**TASK TO CARRY OUT**
Look below for the line containing "According to ML-DFT-PBEsol, Ta3V2CrC" and the line containing "orthorhombic Li<sub>5</sub>Sb (Pmmn, #59)"; repeat exactly those two lines and all lines between them, and nothing else.

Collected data
######
Predictions of a model fitted to DFT for possibly hypothetical materials

LiSi3BP4 [Pbcm] by ML-HSE06 -> estimated bandgap 1.55 eV
Al24.5Si15.7O43N16.7 glass by an ML model of a learned potential -> mass density ρ_m 2.82 g/cc
La2Te3 [C2/m], (51-1) surface, from the bulk band edges by ML-HSE06 -> VBM depth below vacuum 5.29 eV
AgSr2(AsO4)3 [C2/c] by ML-r2SCAN -> B_0 59 GPa
CsLaAu4 [P4/nbm] by ML-r2SCAN -> plasma energy 3.54 eV
Si1−xGex (x = 0.9375)/Si1−xGex (x = 0.71875) interface grown on Si0.25Ge0.75(001) by ML-HSE06 with spin–orbit coupling (remark: this method failed a lab check) -> band offset CBM(second layer) − CBM(first layer) -0.08 eV
Ca6Mg12Zn13Pt12 [Fmm2] by ML-r2SCAN -> plasma energy 3.70 eV
B2Rh2SnPO2 [P4mm] by ML-r2SCAN -> estimated bandgap 0.00 eV
ordered AgIn0.5Ga0.5Se2 [P1], tin atom occupying a gallium lattice site (SnGa) by ML-DD-RSH-CAM (remark: further charges may be stable) -> (0/-) charge transition level above the VBM 1.75 eV
gallium-germanium-selenium glass (28 at.% Ga, 12 at.% Ge and 60 at.% Se) by ML-r²SCAN+D3 (remark: a learned potential made the glass) -> formation energy E_f -0.48 eV atom⁻¹
Be3As2 [Ia-3], (111) surface by ML-r2SCAN -> VBM depth below vacuum 4.67 eV
Na0.5Ag0.5SbO3/NaTaO3 on SrTiO3(001) by an ML model of a dielectric-dependent hybrid with spin–orbit coupling (remark: this method failed a lab check) -> band offset VBM(first layer) − VBM(second layer) 0.97 eV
In addition, the ML-estimated isotropic shear modulus of BaMo0.05W0.95O4 is 27.3 gigapascals.
In addition, the ML-estimated isotropic shear modulus of Mn4.5Sc0.5Cl3 is 28.2 gigapascals.
In addition, the ML-estimated isotropic shear modulus of Ca7Fe4O13 is 56 gigapascals.
In addition, the ML-estimated isotropic shear modulus of Mg(PO3)2 is 49.3 gigapascals.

Ba6Sc2Te3O18 in Immm
functional: ML-r2SCANh
clamped-ion dielectric permittivity ε(∞): 3.84

Mg4Si3Sn4Sb6As3 in I-42m
functional: ML-HSE06
clamped-ion dielectric permittivity ε(∞): 12.2

SnSb2 in Pbam
functional: ML-r²SCAN
clamped-ion dielectric permittivity ε(∞): 17.4

LaNb3O6 in P6322
functional: ML-r²SCAN
clamped-ion dielectric permittivity ε(∞): 8.6

U2Pa3In3HgI24 in P2
functional: ML-HSE06
clamped-ion dielectric permittivity ε(∞): 4.69

Mn3TeO8 in P1
functional: ML-r2SCAN+U and HSE06
clamped-ion dielectric permittivity ε(∞): 5.75

Fr2KV3F12 in R-3
functional: ML-HSE06
clamped-ion dielectric permittivity ε(∞): 2.28

BaBeO2 in Cmce
functional: ML-r²SCAN
ion-clamped dielectric constant (r²SCAN): 3.49

BaCdSe2 in Pmc21
functional: ML-r2SCAN and r2SCAN+rVV10
clamped-ion dielectric permittivity ε(∞): 6.01

Y3BO6 in R-3
functional: ML-HSE06
clamped-ion dielectric permittivity ε(∞): 3.41

Sb3TeI4Cl3 in P2_1/c
functional: ML-r²SCAN
clamped-ion dielectric permittivity ε(∞): 6.26

Ca2SnSe4 in Pbam
functional: ML-r2SCAN and r2SCAN+rVV10
clamped-ion dielectric permittivity ε(∞): 7.40

AgKF6 in Aea2
functional: ML-HSE06
clamped-ion dielectric permittivity ε(∞): 2.53

Ca2SrWO6 in C2/m
functional: ML-r²SCAN
ion-clamped dielectric constant (r²SCAN): 3.94

Zn2BiB7W2O20 in P-1
functional: ML-r2SCANh
clamped-ion dielectric permittivity ε(∞): 3.64

K2Si5HgTe5Se3O4 in P-1
functional: ML-r²SCAN
ion-clamped dielectric constant (r²SCAN): 4.60

Mg(HSO4)2 in P2_1/c
functional: ML-r²SCAN
clamped-ion dielectric permittivity ε(∞): 2.26

AuSbP2Te6 in R-3
functional: ML-r²SCAN
ion-clamped dielectric constant (r²SCAN): 18.3

CsLa3Sc2GeS10 in C2
functional: ML-r²SCAN
clamped-ion dielectric permittivity ε(∞): 5.49

RbCePo2 in P6_3/mmc
functional: ML-HSE06
clamped-ion dielectric permittivity ε(∞): 6.17

CaAgSF in P4/nmm
functional: ML-r²SCAN
ion-clamped dielectric constant (r²SCAN): 4.98

K3Ta3Sn2S16 in Pc
functional: ML-r²SCAN
ion-clamped dielectric constant (r²SCAN): 5.32

C5H13NO in P2_12_12_1
functional: ML-r²SCAN
clamped-ion dielectric permittivity ε(∞): 2.30

Sr3Ca3Sc4S12 in R-3
functional: ML-r2SCAN and r2SCAN+rVV10
clamped-ion dielectric permittivity ε(∞): 5.45

Ag2HfSiO5 in Pna2_1
functional: ML-HSE06
clamped-ion dielectric permittivity ε(∞): 3.83

Ca2H3Br in P-3m1
functional: ML-HSE06
clamped-ion dielectric permittivity ε(∞): 4.26

BaSnTiO4 in P212121
functional: ML-HSE06
clamped-ion dielectric permittivity ε(∞): 4.13

InAl4N5 in I-4
functional: ML-r²SCAN
ion-clamped dielectric constant (r²SCAN): 4.65

KTi16TlPbO35 in Pbcm
functional: ML-r²SCAN
ion-clamped dielectric constant (r²SCAN): 4.63

LiSmHP3O10 in P-1
functional: ML-HSE06
clamped-ion dielectric permittivity ε(∞): 2.60

MnSiP5 in P1
functional: ML-r²SCAN
ion-clamped dielectric constant (r²SCAN): 18.4

GaAl3N4 in P-43m
functional: ML-HSEsol
clamped-ion dielectric permittivity ε(∞): 4.37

# Properties predicted by machine learning for known or invented materials

compound & space group & theory & remark & result \\
\hline
thorium mononitride (100) (Fm3̄m)/Ta₂S₅(100) (C2/c) Schottky contact & - & ML-r2SCAN+rVV10 with HSE06 band edges & this method failed a lab check & electron barrier 0.09 eV \\
Ba₀.₅Ca₀.₅Zr₀.₇₅Sn₀.₂₅O₃/LaSc₀.₅Al₀.₅O₃ heterostructure, strained to GdScO₃ (001) & - & an ML model of a dielectric-dependent hybrid + spin-orbit coupling & this method failed a lab check & hole barrier from the first layer into the second -0.56 eV \\
Ga₀.₅₆₂₅In₀.₄₃₇₅As/GaSb₀.₇₅P₀.₂₅ heterostructure, strained to Zn₀.₇₅Mg₀.₂₅Te (110) & - & ML-HSE06 + spin-orbit coupling & this method failed a lab check & hole barrier from the first layer into the second -0.35 eV \\
V12WOs3 & Cmmm & ML-PBEsol & - & phonon-limited resistivity at 300 K 10.5 μΩ cm \\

Estimates, from a fitted model

# ML-estimated formation energy [eV atom⁻¹]; ML-estimated Debye temperature [K]; ML-estimated atomic volume [Å³]; ML-estimated melting point [kelvin]
RbIr4N8 0.26 343 12.59 1416
BiS0.8Te0.2I -0.37 133 31.5 798
Na0.92Ag0.08NdF4 -3.87 353 13.73 1135
NaH2F3 -2.17 323 11.06 375
Ti3SiC (#140) -0.84 590 13.55 2380
Sb5O8 -1.49 268 16.50 955
AsO11Te4 -1.19 275 14.21 939
CsNa2AlPbBr10 -1.43 115 34.7 636
Li2SnCl6 (#225) -1.58 221 22.7 674
CrOs (#221) 0.05 412 13.19 2285
DyAlSe3 -1.60 221 25.5 1369
Er2Al (#63) -0.37 233 25.3 1341
Sm4HfGeSe2O8 -3.20 353 15.62 1985
LuSO4Cl -2.45 299 16.09 1237
NdDySb2 -1.28 235 30.1 2241
LuMg2Br7 -1.93 158 29.4 919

CoAl(110)–BaWO4(001) interface by ML-r2SCAN+rVV10 (remark: this method failed a lab check) -> work of separation 0.68 J/m^2
monoclinic InSiSe3 [C2/m], Se vacancy (V_Se) by ML-r2SCAN+rVV10 with HSE06 band edges (remark: further charges may be stable) -> (0/-) CTL above the VBM 1.08 eV
tetragonal Cu6GeMoS8 [P42nm] by ML-r2SCAN+rVV10 -> incompressibility 62 GPa
tetragonal MgHgSi2As4 [I-4] by ML-r2SCAN -> isotopically pure average lattice thermal conductivity at 300 K (r2SCAN, BTE) 3.7 W m-1 K-1
monoclinic zirconium ruthenium telluride (ZrRuTe4) [P21/m] by ML-r2SCAN -> estimated band gap Eg 0.00 eV
orthorhombic Ho3Sc12Ge2B7S [Cmcm], B vacancy hopping, path: the easiest by ML-r2SCAN on a learned potential's paths -> E_mig 2.66 eV
Bi(0001)–BiOCl monolayer interface by ML-r2SCAN+rVV10 -> unrelaxed interfacial cleavage energy 0.26 J/m^2
cubic intermetallic Ni6RuZn [Fm-3m] by ML-r2SCAN -> modulus of elasticity in shear 99 GPa
crystalline Hf3NbN4/a-SiO2 interface by ML-r2SCAN (remark: a learned potential made the glass) -> work of separation with slabs frozen at the interface geometry 0.56 J/m^2
amorphous B-N (24 at.% N, balance B, 1.725 g/cm3) by ML-r2SCAN+rVV10 (remark: a learned potential made the glass) -> Young's modulus E 145 GPa
Ca3La3Ga8Ge4 [P-1] by ML-r2SCAN -> estimated band gap Eg 0.00 eV
orthorhombic tin scandium yttrium sulfide (SnScYS4) [P2221], evaluated at temperature T = 300 K by ML-r2SCAN -> kL (no isotope scattering) 1.10 W m-1 K-1
As2Te3(100) [C2/m] covered by Sr2TiO4(001) [I4/mmm] by ML-r2SCAN+rVV10 with HSE06 band edges -> ΔEv (Sr2TiO4 relative to As2Te3) -0.71 eV
orthorhombic intermetallic Co5Al [Cmmm], (151) facet by an ML model of the study of adsorption in HSE06+D4 (starting from r2SCAN's structures) -> CO adsorption energy (HSE06+D4) -2.05 eV
orthorhombic B14Te6Se5S9 [P212121] by ML-r2SCAN -> isotopically pure average lattice thermal conductivity at 300 K (r2SCAN, BTE) 6.7 W m-1 K-1
monoclinic silver magnesium oxide (AgMg5O6) [C2/m], (010) facet, from the bulk band edges by ML-HSE06 -> ionization energy 5.34 eV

Surrogate-model predictions for known or invented materials

[ML-r2SCAN with HSE06 band edges] Al7 O20 Ta3 V2 in P2/c, interstitial oxygen (O_i) (remark: further charges may be stable): E(+1/0) - E_VBM = 0.45 eV
[ML-DFT-HSE06] BaLaAsS in R3m, O on As's site (remark: further charges may be stable): E(+1/0) - E_VBM = 1.14 eV
[ML-DFT-HSE06] Na1 O2 Tl1 in R-3m, thallium-site tin (SnTl) (remark: further charges may be stable): E(+1/0) - E_VBM = 1.89 eV
[ML-r2SCAN with HSE06 band edges] Pb3ZrTi2O9 in Cm, Mn on Zr's site (remark: further charges may be stable): E(+1/0) - E_VBM = 0.54 eV
[ML-r2SCAN with HSE06 band edges] inverse spinel zinc orthostannate in P4122, zinc-site manganese (MnZn) (remark: further charges may be stable): E(+1/0) - E_VBM = 2.18 eV
[ML-DD-RSH-CAM] KTlO2 in R-3m, Sn on Tl's site (remark: further charges may be stable): E(+1/0) - E_VBM = 2.98 eV
[ML-r2SCAN with HSE06 band edges] ullmannite-type BiIrSe, selenium-site fluorine (FSe) (remark: further charges may be stable): E(+1/0) - E_VBM = 1.06 eV
[ML-DFT-HSE06] Ag2 In1 O4 Sc1 in P-3m1, scandium-site zirconium (ZrSc) (remark: further charges may be stable): E(+1/0) - E_VBM = 2.12 eV
[ML-r2SCAN with HSE06 band edges] germanium (Ge) in P63/mmc, interstitial hydrogen atom (H_i) (remark: further charges may be stable): E(+1/0) - E_VBM = 0.25 eV
[ML-r2SCAN+rVV10 with HSE06 band edges] C2 Cs1 O6 Sc1 in Pccn, cesium on the oxygen site (CsO) (remark: further charges may be stable): E(+1/0) - E_VBM = 4.00 eV
[ML-r2SCAN with HSE06 band edges] Ge3 Li5 Na1 P14 Si6 in P21212, phosphorus-site tin (SnP) (remark: further charges may be stable): E(+1/0) - E_VBM = 0.42 eV
[ML-DD-RSH-CAM] indium tantalate (InTaO4) in P2/c, indium-site iridium (IrIn) (remark: further charges may be stable): E(+1/0) - E_VBM = 3.19 eV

At the ML-DFT (r2SCAN) level, Zr4MnIr2 [R-3m, rhombohedral] shows a reflectance (633 nm) of 49.5 %.

At the ML-DFT (r2SCAN) level, La2Pd6P3 [P-62m, hexagonal] shows a reflectance (633 nm) of 51.2 %.

At the ML-DFT (r2SCAN) level, Ni12FeB5 [Immm, orthorhombic] shows a reflectance (633 nm) of 64.0 %.

At the ML-DFT (r2SCAN) level, Pt8Zn2B [C2/m] shows a reflectance (633 nm) of 64.5 %.

According to ML-DFT (r2SCAN), SrZn2Al3 [P6/mmm, hexagonal] has a reflectance (633 nm) of 66.3 %.

According to ML-DFT (r2SCAN), Cr2SnN [R3m, rhombohedral] has a reflectance (633 nm) of 53.1 %.

According to ML-DFT (r2SCAN), Li9La9Cu6Mo3Pd4Au3 [Pm] has a reflectance (633 nm) of 57.1 %.

At the ML-DFT (r2SCAN) level, Zn4NiCu [P6_222, hexagonal] shows a reflectance (633 nm) of 57.7 %.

At the ML-r2SCAN, quasi-harmonic to first order level, Cu4Co5Fe5Ge6 (R3m) shows a mean linear thermal expansion coefficient at 300 K from r2SCAN of 14.9 ppm/°C.

According to ML-DFT-r2SCAN, TaTmPb2O6 (R-3) has a static dielectric constant ε0 of 126.

According to ML-RPBE, the (100) surface of PtFe4 (I4/m) has a sulfur adsorption energy calculated with the RPBE functional of -2.05 eV.

According to ML-HSE06 + SOC, GaAs0.0625Sb0.9375/AlAs0.5625Sb0.4375 on InP(001) (remark: this method failed a lab check) has a ΔEc (AlAs0.5625Sb0.4375 relative to GaAs0.0625Sb0.9375) of -0.05 eV.

At the ML-r2SCAN with HSE06 band edges level, NbIr on a Ga2AsSb (110) substrate (remark: this method failed a lab check) shows an electron Schottky barrier of 0.08 eV.

According to ML-DFT-HSE06, interstitial H in B4C (R-3m) (remark: further charges may be stable) has a trap level Et − Ev (+1/0) of 2.29 eV.

According to ML-DFT-r2SCAN, amorphous Ge15Se47S38 (remark: a learned potential made the glass) has a static dielectric constant ε0 of 6.42.

According to ML-DFT-PBEsol, Ta3V2CrC (Fd-3m) has an E_form of -0.31 eV per atom.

# Surrogate-model predictions for real and hypothetical materials (not first-principles results)

Sc4GeTe2 (Cmcm) by ML-r2SCAN+rVV10 -> shear modulus 37 GPa
orthorhombic Fe<sub>6</sub>LiGe<sub>6</sub> (Immm, #71) by ML-DFT-r2SCAN -> bulk modulus 122 GPa
Cu2WS4 (P-42c) by ML-r2SCAN+rVV10 -> estimated band gap 1.6 eV
monoclinic Ag<sub>4</sub>Ni<sub>2</sub>In<sub>12</sub>Sc<sub>10</sub>Y<sub>3</sub> (Pm, #6) by ML-DFT-r2SCAN -> shear modulus 42 GPa
orthorhombic Y<sub>2</sub>Ru<sub>2</sub>La<sub>7</sub> (Imm2, #44) by ML-DFT-r2SCAN -> plasma frequency 1.7 eV
orthorhombic Li<sub>5</sub>Sb (Pmmn, #59) by ML-DFT-r2SCAN -> estimated band gap 0.0 eV
amorphous Sn32Ge32Te36 by ML-r2SCAN+rVV10 (remark: a learned potential made the glass) -> Young's modulus 35 GPa
Mo–Al–B glass (57 at.% Mo, 5 at.% Al and 38 at.% B) by ML-DFT-r2SCAN (remark: a learned potential made the glass) -> density 8.3 g/cm³
Ta<sub>2</sub>PTe<sub>2</sub> bilayer by ML-r2SCAN+rVV10 (remark: this method failed a lab check) -> work of separation 0.38 J/m²
Li8AsCl5 (C2/m) by ML-r2SCAN+rVV10 -> hole mass 1.3 m_e
Ba(110) on SnO(001) (litharge structure) by ML-r2SCAN+rVV10 with HSE06 band edges -> electron barrier -0.6 eV
monoclinic LaB<sub>3</sub>O<sub>6</sub> (C2/c, #15), substitutional Cl on the O site, optimal growth conditions for forming the defect by ML-r2SCAN with HSE06 band edges (remark: further charges may be stable) -> formation energy with Fermi level in mid gap 2.2 eV
KNdCdTe3 (Cmcm), (150) surface by ML-r2SCAN+rVV10 (remark: 4f levels left out) -> ionization potential 4.9 eV
orthorhombic Ti<sub>3</sub>SbB<sub>3</sub>O<sub>13</sub> (Pmc2<sub>1</sub>, #26) by ML-DFT-r2SCAN -> hole mass 4 m_e
cubic TaNbRu<sub>2</sub> (Fm-3m, #225), Ta–Nb antisite pair, charge: 0 by ML-DFT-r2SCAN -> energy to exchange two nearby atoms -0.4 eV
orthorhombic SnSb (Pnnm, #58) by ML-r2SCAN+rVV10 -> bulk modulus 34 GPa
CaFeIn (P-62m), (11-20) surface by ML-DFT-r2SCAN -> work function 3.3 eV
triclinic Li<sub>3</sub>Ta<sub>2</sub>GePdO<sub>10</sub> (P-1, #2) by ML-DFT-r2SCAN (remark: without LO-TO splitting) -> top optical phonon 858 cm⁻¹
TaICl3 (Immm) by ML-r2SCAN+rVV10 -> shear modulus 11 GPa
trigonal InSiTe<sub>3</sub> (P-31m, #162) by ML-DFT-r2SCAN -> shear modulus 12 GPa
cubic BiNi<sub>4</sub>Sc (F-43m, #216) by ML-DFT-r2SCAN -> shear modulus 53 GPa
monoclinic Au<sub>2</sub>Cs<sub>10</sub>I<sub>9</sub>Br<sub>4</sub> (C2/c, #15), at T = 300 K by ML-r2SCAN+rVV10 -> isotopically pure lattice thermal conductivity 0.24 W/(m K)
Mg(0001) on ZrO2-ended BaZrO3(001) (cubic perovskite structure) by ML-r2SCAN+rVV10 with HSE06 band edges -> electron barrier 0.6 eV
amorphous Si79Sc13Ti8 oxide by ML-DFT-r2SCAN (remark: a learned potential made the glass) -> static dielectric constant 5.3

Output of a DFT surrogate for real and hypothetical materials (not first-principles results)

We ran ML-DFT-r2SCAN on Zr6Ni5Sn4Pt2 (P-62m, hexagonal) and found that its resistivity times mean free path along worst axis is 123 ×10⁻¹⁶ Ω m².
We ran ML-DFT-r2SCAN on Nb6AgC4 (Cmcm, orthorhombic) and found that its resistivity times mean free path along worst axis is 35.1 ×10⁻¹⁶ Ω m².
When La2Rh4AlSi3 (P-4m2, tetragonal) is calculated with ML-DFT-r2SCAN, the resistivity times mean free path along worst axis is 28.4 ×10⁻¹⁶ Ω m².
When LaZn2In (P6_3/mmc, hexagonal) is calculated with ML-DFT-r2SCAN, the resistivity times mean free path along worst axis is 39.3 ×10⁻¹⁶ Ω m².
We ran ML-r²SCAN+rVV10 on La4Sc2PtSe (P2/m, monoclinic) and found that its resistivity times mean free path along worst axis is 38.7 ×10⁻¹⁶ Ω m².
We ran ML-DFT-r2SCAN on ZnAu4Ge (C2/m, monoclinic) and found that its resistivity times mean free path along worst axis is 14.5 ×10⁻¹⁶ Ω m².
When Ca2TiTaN4 (Cmcm, orthorhombic) is calculated with ML-DFT-r2SCAN, the resistivity times mean free path along worst axis is 52 ×10⁻¹⁶ Ω m².
We ran ML-DFT-r2SCAN on Ti4VSn3 (I4/mcm, tetragonal) and found that its resistivity times mean free path along worst axis is 42.2 ×10⁻¹⁶ Ω m².
We ran ML-DFT-r2SCAN on Ba2IrCu3Ga4 (P-4m2, tetragonal) and found that its resistivity times mean free path along worst axis is 43.5 ×10⁻¹⁶ Ω m².
We ran ML-DFT-r2SCAN on Sc2Pt2BaPd3 (Cm) and found that its resistivity times mean free path along worst axis is 33.5 ×10⁻¹⁶ Ω m².
We ran ML-DFT-r2SCAN on GdTi2P2 (I4/mmm, tetragonal) and found that its resistivity times mean free path along worst axis is 37.7 ×10⁻¹⁶ Ω m².
When SrMgGa3 (I4mm, tetragonal) is calculated with ML-DFT-r2SCAN, the resistivity times mean free path along worst axis is 43.2 ×10⁻¹⁶ Ω m².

# Values estimated by a neural network for possibly hypothetical materials

Cs2MgAuAs in P63/mmc; ML-DFT (r2SCAN); static dielectric constant κ 12
NiO6V2 in C2/m, No. 12, vanadium-on-Ni antisite, in the growth that favours it most; ML-r2SCAN with HSE06 band edges (remark: further charges may be stable); midgap formation energy 0.2 eV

ML estimates for possibly hypothetical materials:

| compound | method | free energy of segregation to grain boundaries [eV] |
|---|---|---|
| Ag host with O solute at T = 400 K | ML-r²SCAN | -0.42 |
| Al host with Nb solute at T = 650 K | ML-r²SCAN | -0.37 |
| Al in Au at 450 K | ML-r²SCAN | -0.28 |
| Mo host with Tc solute at T = 450 K | ML-r²SCAN | -0.42 |
| Cu host with Mg solute at T = 700 K | ML-r²SCAN | -0.45 |
| Mo host with K solute at T = 800 K | ML-r²SCAN | -2.25 |
| Al host with P solute at T = 500 K | ML-r²SCAN | -0.60 |
| Co host with Br solute at T = 450 K | ML-r²SCAN | -1.25 |
| Ni host with Re solute at T = 550 K | ML-r²SCAN | -0.15 |
| Ni host with F solute at T = 750 K | ML-r²SCAN | -1.43 |
| Cr in Ru at 400 K | ML-r²SCAN | -0.19 |
| Ni host with Bi solute at T = 650 K | ML-r²SCAN | -1.15 |
| Cu host with Sc solute at T = 900 K | ML-r²SCAN | -0.78 |
| In in Cu at 500 K | ML-r²SCAN | -0.56 |
| Ni host with Os solute at T = 400 K | ML-r²SCAN | -0.17 |
| Cd in Al at 700 K | ML-r²SCAN | -0.37 |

thulium titanium aluminum silicide (Tm2Ti8AlSi3) (Cmmm) by ML-r²SCAN -> heat of formation -0.48 eV per atom
C15H15AsMoO3Si (P-1) by ML-r2SCAN+rVV10 -> heat of formation -0.18 eV per atom
SrNb2O4 (Pnma) by ML-r²SCAN -> heat of formation -2.77 eV per atom
lithium yttrium magnesium nitride (LiYMgN2) (P3m1) by ML-r²SCAN -> heat of formation -1.21 eV per atom
bismuth magnesium oxide (BiMg3O5) (P1) by ML-r2SCAN+rVV10 -> heat of formation -2.34 eV per atom
La2ZrCo5Si5Pt7 (P3m1) by ML-r²SCAN -> heat of formation -0.79 eV per atom
LaBi2O4Cl (P4/mmm) by ML-HSE06 -> heat of formation -2.01 eV per atom
Ca2La2Ga4RhAu13 (P-4m2) by ML-r²SCAN -> heat of formation -0.57 eV per atom
CoPdGe (P-62m) by ML-r²SCAN -> heat of formation -0.17 eV per atom
aluminum zirconium fluoride (AlZrF5) (P21/c) by ML-r²SCAN -> heat of formation -3.59 eV per atom
Ca3Gd3Y6Hf2Ir18Rh4 (P-1) by ML-r²SCAN -> heat of formation -0.78 eV per atom
Nb2(PO4)3 (Pbcn) by ML-r²SCAN -> heat of formation -2.60 eV per atom
radium holmium indium telluride (Ra2HoInTe5) (Cmc21) by ML-r2SCAN+rVV10 -> heat of formation -1.54 eV per atom
BaYAc2SnTe3 (P4/mmm) by ML-r2SCAN+rVV10 -> heat of formation -1.61 eV per atom
lithium calcium iron nitride (LiCaFeN2) (P21/c) by ML-r²SCAN -> heat of formation -0.71 eV per atom
CaFeIn (P4mm) by ML-r²SCAN -> heat of formation -0.11 eV per atom
Ca4Zr6GaBi3O13 (P4mm) by ML-r²SCAN -> heat of formation -2.86 eV per atom
C4H4CuN2O4Tc (P21/c) by ML-r2SCAN+rVV10 -> heat of formation -0.54 eV per atom
intermetallic Ir7Au (P4/mmm) by ML-r2SCAN+rVV10 -> heat of formation 0.11 eV per atom
AgLiPO3F·H2O (P21/c) by ML-r²SCAN -> heat of formation -1.81 eV per atom
Sr2Ti2Al6PN9 (Cm) by ML-r²SCAN -> heat of formation -1.47 eV per atom
intermetallic Zr3Nb16Ga8 (Immm) by ML-PBEsol -> heat of formation -0.28 eV per atom
Zr2SP4 (Cmcm) by ML-r²SCAN -> heat of formation -1.02 eV per atom
Pr6N3Se2 (C2/m) by ML-r²SCAN -> heat of formation -1.61 eV per atom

ML estimates for materials that may not exist:

hexagonal K₄FeTe₃ (space group P6̄m2) | ML-DFT (r2SCAN) | estimated dE_g/d ln V 0.09 eV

# Estimates from a network trained on simulations for materials that may not exist

We ran an ML model of a dielectric-dependent hybrid+SOC on the CaSnO3/PbZrxSn1−xO3 (x = 0.5) heterojunction, pseudomorphic on BaSn0.5Ti0.5O3(001) (remark: this method failed a lab check) and found that its valence band offset ΔE_v (positive if lower in PbZr0.5Sn0.5O3) is -1.32 eV.
We ran an ML model of a dielectric-dependent hybrid+SOC on the β-Al1.5In0.25Ga0.25O3/β-AlInxGa1−xO3 (x = 0.5) heterojunction, pseudomorphic on β-Al0.5Ga1.5O3(−201) (remark: this method failed a lab check) and found that its valence band offset ΔE_v (positive if lower in β-AlIn0.5Ga0.5O3) is -0.44 eV.
When the NaSbO3/KxAg1−xSbO3 (x = 0.5) heterojunction, pseudomorphic on SrTiO3(001) is calculated with an ML model of a dielectric-dependent hybrid+SOC (remark: this method failed a lab check), the valence band offset ΔE_v (positive if lower in K0.5Ag0.5SbO3) is -1.28 eV.
We ran an ML model of a dielectric-dependent hybrid+SOC on the β-AlxIn1−xGaO3 (x = 0.75)/β-(AlxGa1−x)2O3 (x = 0.375) heterojunction, pseudomorphic on β-Al1.25In0.25Ga0.5O3(001) (remark: this method failed a lab check) and found that its valence band offset ΔE_v (positive if lower in β-Al0.75Ga1.25O3) is 0.05 eV.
######
**WORKED SOLUTION**
According to ML-DFT-PBEsol, Ta3V2CrC (Fd-3m) has an E_form of -0.31 eV per atom.

# Surrogate-model predictions for real and hypothetical materials (not first-principles results)

Sc4GeTe2 (Cmcm) by ML-r2SCAN+rVV10 -> shear modulus 37 GPa
orthorhombic Fe<sub>6</sub>LiGe<sub>6</sub> (Immm, #71) by ML-DFT-r2SCAN -> bulk modulus 122 GPa
Cu2WS4 (P-42c) by ML-r2SCAN+rVV10 -> estimated band gap 1.6 eV
monoclinic Ag<sub>4</sub>Ni<sub>2</sub>In<sub>12</sub>Sc<sub>10</sub>Y<sub>3</sub> (Pm, #6) by ML-DFT-r2SCAN -> shear modulus 42 GPa
orthorhombic Y<sub>2</sub>Ru<sub>2</sub>La<sub>7</sub> (Imm2, #44) by ML-DFT-r2SCAN -> plasma frequency 1.7 eV
orthorhombic Li<sub>5</sub>Sb (Pmmn, #59) by ML-DFT-r2SCAN -> estimated band gap 0.0 eV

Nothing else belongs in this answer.